What is being asked - Write out, from the entries below, exactly the lines that run between the lines holding "When P3121 Te(10-10)" and "According to ML-DFT-r2SCAN, BaSi7Sb10", inclusive, and stop there.

Dataset entries
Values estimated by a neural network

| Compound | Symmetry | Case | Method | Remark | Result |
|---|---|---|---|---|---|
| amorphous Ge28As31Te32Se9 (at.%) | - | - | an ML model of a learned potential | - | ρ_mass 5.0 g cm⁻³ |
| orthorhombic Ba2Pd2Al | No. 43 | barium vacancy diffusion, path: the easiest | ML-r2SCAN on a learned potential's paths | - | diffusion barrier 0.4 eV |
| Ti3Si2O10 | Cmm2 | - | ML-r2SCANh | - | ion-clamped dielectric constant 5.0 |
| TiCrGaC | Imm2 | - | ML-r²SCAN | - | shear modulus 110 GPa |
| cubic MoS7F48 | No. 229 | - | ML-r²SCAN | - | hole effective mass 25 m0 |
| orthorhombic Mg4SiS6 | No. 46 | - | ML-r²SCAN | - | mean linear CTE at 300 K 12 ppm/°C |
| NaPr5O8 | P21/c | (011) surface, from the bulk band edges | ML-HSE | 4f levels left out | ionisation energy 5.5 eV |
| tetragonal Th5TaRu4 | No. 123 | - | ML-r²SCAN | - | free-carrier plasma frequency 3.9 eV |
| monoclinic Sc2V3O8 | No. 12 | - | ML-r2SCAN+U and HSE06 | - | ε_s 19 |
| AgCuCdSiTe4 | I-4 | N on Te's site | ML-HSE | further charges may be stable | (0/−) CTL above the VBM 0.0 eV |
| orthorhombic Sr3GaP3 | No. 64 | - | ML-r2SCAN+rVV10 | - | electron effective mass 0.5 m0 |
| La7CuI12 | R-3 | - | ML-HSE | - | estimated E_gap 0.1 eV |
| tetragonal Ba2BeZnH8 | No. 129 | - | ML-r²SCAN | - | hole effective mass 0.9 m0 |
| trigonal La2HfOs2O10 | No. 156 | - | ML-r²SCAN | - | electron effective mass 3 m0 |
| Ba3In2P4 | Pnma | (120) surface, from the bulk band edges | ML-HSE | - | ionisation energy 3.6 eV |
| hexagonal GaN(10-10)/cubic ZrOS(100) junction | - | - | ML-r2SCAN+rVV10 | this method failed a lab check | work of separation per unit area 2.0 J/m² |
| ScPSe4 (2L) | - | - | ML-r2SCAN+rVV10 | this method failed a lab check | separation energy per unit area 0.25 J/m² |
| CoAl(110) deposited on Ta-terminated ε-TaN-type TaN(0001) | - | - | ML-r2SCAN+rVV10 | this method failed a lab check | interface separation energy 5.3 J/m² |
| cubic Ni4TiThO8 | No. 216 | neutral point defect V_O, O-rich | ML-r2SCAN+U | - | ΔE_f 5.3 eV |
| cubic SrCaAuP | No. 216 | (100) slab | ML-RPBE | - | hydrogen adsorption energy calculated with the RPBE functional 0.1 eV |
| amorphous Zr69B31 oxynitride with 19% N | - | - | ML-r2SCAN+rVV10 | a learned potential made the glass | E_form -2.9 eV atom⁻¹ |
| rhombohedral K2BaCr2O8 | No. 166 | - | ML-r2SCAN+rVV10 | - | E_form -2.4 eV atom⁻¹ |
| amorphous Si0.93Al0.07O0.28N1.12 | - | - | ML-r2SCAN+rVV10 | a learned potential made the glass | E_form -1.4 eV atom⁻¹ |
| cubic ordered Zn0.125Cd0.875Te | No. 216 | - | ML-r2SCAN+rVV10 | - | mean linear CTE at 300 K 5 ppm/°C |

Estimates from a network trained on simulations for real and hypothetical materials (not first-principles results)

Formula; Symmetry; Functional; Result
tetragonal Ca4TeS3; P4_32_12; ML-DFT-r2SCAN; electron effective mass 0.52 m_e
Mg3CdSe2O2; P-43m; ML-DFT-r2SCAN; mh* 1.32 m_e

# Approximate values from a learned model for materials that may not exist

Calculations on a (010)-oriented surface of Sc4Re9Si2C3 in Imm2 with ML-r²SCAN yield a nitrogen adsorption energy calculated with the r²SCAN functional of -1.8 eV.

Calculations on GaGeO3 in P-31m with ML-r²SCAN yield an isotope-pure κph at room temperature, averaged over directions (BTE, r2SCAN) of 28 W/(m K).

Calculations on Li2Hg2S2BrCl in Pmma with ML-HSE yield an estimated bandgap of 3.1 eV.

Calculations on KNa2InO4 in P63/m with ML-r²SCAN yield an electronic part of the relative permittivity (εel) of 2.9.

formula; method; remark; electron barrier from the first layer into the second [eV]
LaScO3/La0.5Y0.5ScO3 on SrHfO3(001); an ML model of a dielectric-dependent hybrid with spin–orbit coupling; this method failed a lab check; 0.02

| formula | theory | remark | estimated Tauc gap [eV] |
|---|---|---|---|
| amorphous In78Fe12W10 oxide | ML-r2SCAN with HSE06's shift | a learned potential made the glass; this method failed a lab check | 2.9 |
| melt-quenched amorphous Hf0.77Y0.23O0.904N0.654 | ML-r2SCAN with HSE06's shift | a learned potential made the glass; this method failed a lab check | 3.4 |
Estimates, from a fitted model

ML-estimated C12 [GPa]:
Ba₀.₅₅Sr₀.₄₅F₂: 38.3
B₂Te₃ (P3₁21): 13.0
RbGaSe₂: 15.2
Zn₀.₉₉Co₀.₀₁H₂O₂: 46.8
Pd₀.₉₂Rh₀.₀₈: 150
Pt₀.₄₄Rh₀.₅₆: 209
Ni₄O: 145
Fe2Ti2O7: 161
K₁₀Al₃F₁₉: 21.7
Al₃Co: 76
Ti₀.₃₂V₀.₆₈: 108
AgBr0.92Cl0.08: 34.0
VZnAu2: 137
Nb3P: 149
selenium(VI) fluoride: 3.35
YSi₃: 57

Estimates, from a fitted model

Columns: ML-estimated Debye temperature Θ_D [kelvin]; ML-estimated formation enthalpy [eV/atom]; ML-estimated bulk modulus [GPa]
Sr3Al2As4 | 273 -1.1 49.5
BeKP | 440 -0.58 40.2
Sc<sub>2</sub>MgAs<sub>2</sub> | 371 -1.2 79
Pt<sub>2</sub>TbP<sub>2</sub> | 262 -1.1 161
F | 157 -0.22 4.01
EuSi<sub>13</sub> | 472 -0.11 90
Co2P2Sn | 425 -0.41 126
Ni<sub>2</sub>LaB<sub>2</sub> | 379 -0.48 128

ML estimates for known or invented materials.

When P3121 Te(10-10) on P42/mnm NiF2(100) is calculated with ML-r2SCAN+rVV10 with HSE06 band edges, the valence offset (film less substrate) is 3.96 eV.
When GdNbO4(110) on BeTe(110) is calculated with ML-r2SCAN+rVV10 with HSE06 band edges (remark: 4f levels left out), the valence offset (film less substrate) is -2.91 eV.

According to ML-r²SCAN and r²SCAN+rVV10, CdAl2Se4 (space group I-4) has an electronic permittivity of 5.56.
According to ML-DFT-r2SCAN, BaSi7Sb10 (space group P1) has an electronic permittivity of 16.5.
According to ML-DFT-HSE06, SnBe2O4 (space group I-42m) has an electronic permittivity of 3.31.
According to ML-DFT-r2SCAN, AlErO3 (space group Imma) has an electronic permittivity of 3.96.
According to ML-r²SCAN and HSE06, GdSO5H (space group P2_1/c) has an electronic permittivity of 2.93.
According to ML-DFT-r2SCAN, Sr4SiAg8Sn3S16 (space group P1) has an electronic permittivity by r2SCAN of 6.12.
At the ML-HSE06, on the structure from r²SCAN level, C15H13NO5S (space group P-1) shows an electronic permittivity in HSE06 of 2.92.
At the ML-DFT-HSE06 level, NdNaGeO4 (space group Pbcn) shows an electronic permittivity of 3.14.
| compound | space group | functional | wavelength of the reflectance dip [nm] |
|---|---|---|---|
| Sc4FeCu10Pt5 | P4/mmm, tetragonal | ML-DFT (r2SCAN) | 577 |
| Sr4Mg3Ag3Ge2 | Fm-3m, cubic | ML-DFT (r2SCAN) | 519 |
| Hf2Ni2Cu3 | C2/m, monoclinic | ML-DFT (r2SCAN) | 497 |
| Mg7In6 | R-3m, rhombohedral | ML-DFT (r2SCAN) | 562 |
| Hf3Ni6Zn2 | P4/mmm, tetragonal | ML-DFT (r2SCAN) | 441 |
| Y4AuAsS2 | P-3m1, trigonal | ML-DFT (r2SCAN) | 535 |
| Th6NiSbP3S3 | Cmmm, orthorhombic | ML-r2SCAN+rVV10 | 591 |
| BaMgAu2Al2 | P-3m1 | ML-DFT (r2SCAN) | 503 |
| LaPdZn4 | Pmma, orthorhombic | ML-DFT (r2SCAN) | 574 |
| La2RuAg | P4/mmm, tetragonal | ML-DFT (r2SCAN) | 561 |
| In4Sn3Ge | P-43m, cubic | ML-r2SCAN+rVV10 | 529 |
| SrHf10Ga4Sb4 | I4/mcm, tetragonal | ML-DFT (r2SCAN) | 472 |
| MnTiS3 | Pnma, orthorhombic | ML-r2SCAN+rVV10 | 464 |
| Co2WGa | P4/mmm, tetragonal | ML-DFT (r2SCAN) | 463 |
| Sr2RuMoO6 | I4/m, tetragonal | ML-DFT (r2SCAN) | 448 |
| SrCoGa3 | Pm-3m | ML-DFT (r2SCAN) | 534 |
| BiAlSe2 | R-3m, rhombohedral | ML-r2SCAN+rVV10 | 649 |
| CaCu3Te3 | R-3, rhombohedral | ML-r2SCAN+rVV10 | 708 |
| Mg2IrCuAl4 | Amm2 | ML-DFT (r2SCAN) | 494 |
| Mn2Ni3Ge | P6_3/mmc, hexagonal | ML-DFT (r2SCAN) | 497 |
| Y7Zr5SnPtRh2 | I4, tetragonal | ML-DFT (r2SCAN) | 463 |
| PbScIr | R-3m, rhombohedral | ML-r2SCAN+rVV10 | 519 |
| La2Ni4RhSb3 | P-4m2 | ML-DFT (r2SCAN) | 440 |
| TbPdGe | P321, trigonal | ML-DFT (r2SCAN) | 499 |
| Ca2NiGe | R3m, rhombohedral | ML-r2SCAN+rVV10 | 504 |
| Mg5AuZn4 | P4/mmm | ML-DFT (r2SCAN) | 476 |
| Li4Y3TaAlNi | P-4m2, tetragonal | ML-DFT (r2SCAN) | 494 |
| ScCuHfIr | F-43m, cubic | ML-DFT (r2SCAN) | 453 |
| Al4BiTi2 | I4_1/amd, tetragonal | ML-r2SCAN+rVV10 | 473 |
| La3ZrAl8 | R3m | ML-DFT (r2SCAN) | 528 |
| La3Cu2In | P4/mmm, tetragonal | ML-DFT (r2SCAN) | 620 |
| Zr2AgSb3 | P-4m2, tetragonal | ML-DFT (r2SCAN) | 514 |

Solution to this exercise -
When P3121 Te(10-10) on P42/mnm NiF2(100) is calculated with ML-r2SCAN+rVV10 with HSE06 band edges, the valence offset (film less substrate) is 3.96 eV.
When GdNbO4(110) on BeTe(110) is calculated with ML-r2SCAN+rVV10 with HSE06 band edges (remark: 4f levels left out), the valence offset (film less substrate) is -2.91 eV.

According to ML-r²SCAN and r²SCAN+rVV10, CdAl2Se4 (space group I-4) has an electronic permittivity of 5.56.
According to ML-DFT-r2SCAN, BaSi7Sb10 (space group P1) has an electronic permittivity of 16.5.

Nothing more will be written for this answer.